### REQUIRED ACTION
Word for word, restate every line of the material.

### MATERIAL FOR THIS TASK

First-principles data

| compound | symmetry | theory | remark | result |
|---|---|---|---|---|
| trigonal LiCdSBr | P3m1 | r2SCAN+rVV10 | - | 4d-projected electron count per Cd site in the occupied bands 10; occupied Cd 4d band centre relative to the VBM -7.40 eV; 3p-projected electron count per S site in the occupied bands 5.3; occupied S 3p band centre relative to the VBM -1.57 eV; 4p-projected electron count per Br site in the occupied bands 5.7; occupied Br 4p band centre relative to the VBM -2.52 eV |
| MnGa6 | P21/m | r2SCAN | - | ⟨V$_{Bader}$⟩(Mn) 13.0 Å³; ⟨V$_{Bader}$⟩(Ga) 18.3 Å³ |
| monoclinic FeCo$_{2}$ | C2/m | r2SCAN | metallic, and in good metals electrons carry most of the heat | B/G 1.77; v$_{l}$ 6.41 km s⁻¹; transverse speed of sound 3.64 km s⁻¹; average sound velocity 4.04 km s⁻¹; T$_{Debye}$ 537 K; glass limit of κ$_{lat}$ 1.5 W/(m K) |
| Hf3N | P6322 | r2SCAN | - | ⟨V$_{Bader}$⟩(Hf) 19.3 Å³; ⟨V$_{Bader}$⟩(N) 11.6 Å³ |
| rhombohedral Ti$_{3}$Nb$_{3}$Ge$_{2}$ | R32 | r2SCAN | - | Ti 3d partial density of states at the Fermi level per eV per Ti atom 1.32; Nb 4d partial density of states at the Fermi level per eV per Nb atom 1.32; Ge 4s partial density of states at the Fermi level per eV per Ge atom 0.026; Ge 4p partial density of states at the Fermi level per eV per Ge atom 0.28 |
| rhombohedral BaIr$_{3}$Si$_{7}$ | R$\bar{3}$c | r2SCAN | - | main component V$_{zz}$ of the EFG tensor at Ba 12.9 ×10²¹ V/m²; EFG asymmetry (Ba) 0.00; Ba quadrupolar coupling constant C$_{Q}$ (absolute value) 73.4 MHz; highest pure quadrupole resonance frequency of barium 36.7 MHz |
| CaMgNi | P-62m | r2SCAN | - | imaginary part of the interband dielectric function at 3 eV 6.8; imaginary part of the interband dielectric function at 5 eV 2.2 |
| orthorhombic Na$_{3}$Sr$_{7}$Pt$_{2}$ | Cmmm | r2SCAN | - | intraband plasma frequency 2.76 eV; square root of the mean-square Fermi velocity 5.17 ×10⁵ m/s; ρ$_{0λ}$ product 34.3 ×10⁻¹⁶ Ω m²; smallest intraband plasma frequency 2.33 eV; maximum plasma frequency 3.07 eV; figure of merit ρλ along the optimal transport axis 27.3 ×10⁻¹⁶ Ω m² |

### ANSWER SPACE
First-principles data

| compound | symmetry | theory | remark | result |
|---|---|---|---|---|
| trigonal LiCdSBr | P3m1 | r2SCAN+rVV10 | - | 4d-projected electron count per Cd site in the occupied bands 10; occupied Cd 4d band centre relative to the VBM -7.40 eV; 3p-projected electron count per S site in the occupied bands 5.3; occupied S 3p band centre relative to the VBM -1.57 eV; 4p-projected electron count per Br site in the occupied bands 5.7; occupied Br 4p band centre relative to the VBM -2.52 eV |
| MnGa6 | P21/m | r2SCAN | - | ⟨V$_{Bader}$⟩(Mn) 13.0 Å³; ⟨V$_{Bader}$⟩(Ga) 18.3 Å³ |
| monoclinic FeCo$_{2}$ | C2/m | r2SCAN | metallic, and in good metals electrons carry most of the heat | B/G 1.77; v$_{l}$ 6.41 km s⁻¹; transverse speed of sound 3.64 km s⁻¹; average sound velocity 4.04 km s⁻¹; T$_{Debye}$ 537 K; glass limit of κ$_{lat}$ 1.5 W/(m K) |
| Hf3N | P6322 | r2SCAN | - | ⟨V$_{Bader}$⟩(Hf) 19.3 Å³; ⟨V$_{Bader}$⟩(N) 11.6 Å³ |
| rhombohedral Ti$_{3}$Nb$_{3}$Ge$_{2}$ | R32 | r2SCAN | - | Ti 3d partial density of states at the Fermi level per eV per Ti atom 1.32; Nb 4d partial density of states at the Fermi level per eV per Nb atom 1.32; Ge 4s partial density of states at the Fermi level per eV per Ge atom 0.026; Ge 4p partial density of states at the Fermi level per eV per Ge atom 0.28 |
| rhombohedral BaIr$_{3}$Si$_{7}$ | R$\bar{3}$c | r2SCAN | - | main component V$_{zz}$ of the EFG tensor at Ba 12.9 ×10²¹ V/m²; EFG asymmetry (Ba) 0.00; Ba quadrupolar coupling constant C$_{Q}$ (absolute value) 73.4 MHz; highest pure quadrupole resonance frequency of barium 36.7 MHz |
| CaMgNi | P-62m | r2SCAN | - | imaginary part of the interband dielectric function at 3 eV 6.8; imaginary part of the interband dielectric function at 5 eV 2.2 |
| orthorhombic Na$_{3}$Sr$_{7}$Pt$_{2}$ | Cmmm | r2SCAN | - | intraband plasma frequency 2.76 eV; square root of the mean-square Fermi velocity 5.17 ×10⁵ m/s; ρ$_{0λ}$ product 34.3 ×10⁻¹⁶ Ω m²; smallest intraband plasma frequency 2.33 eV; maximum plasma frequency 3.07 eV; figure of merit ρλ along the optimal transport axis 27.3 ×10⁻¹⁶ Ω m² |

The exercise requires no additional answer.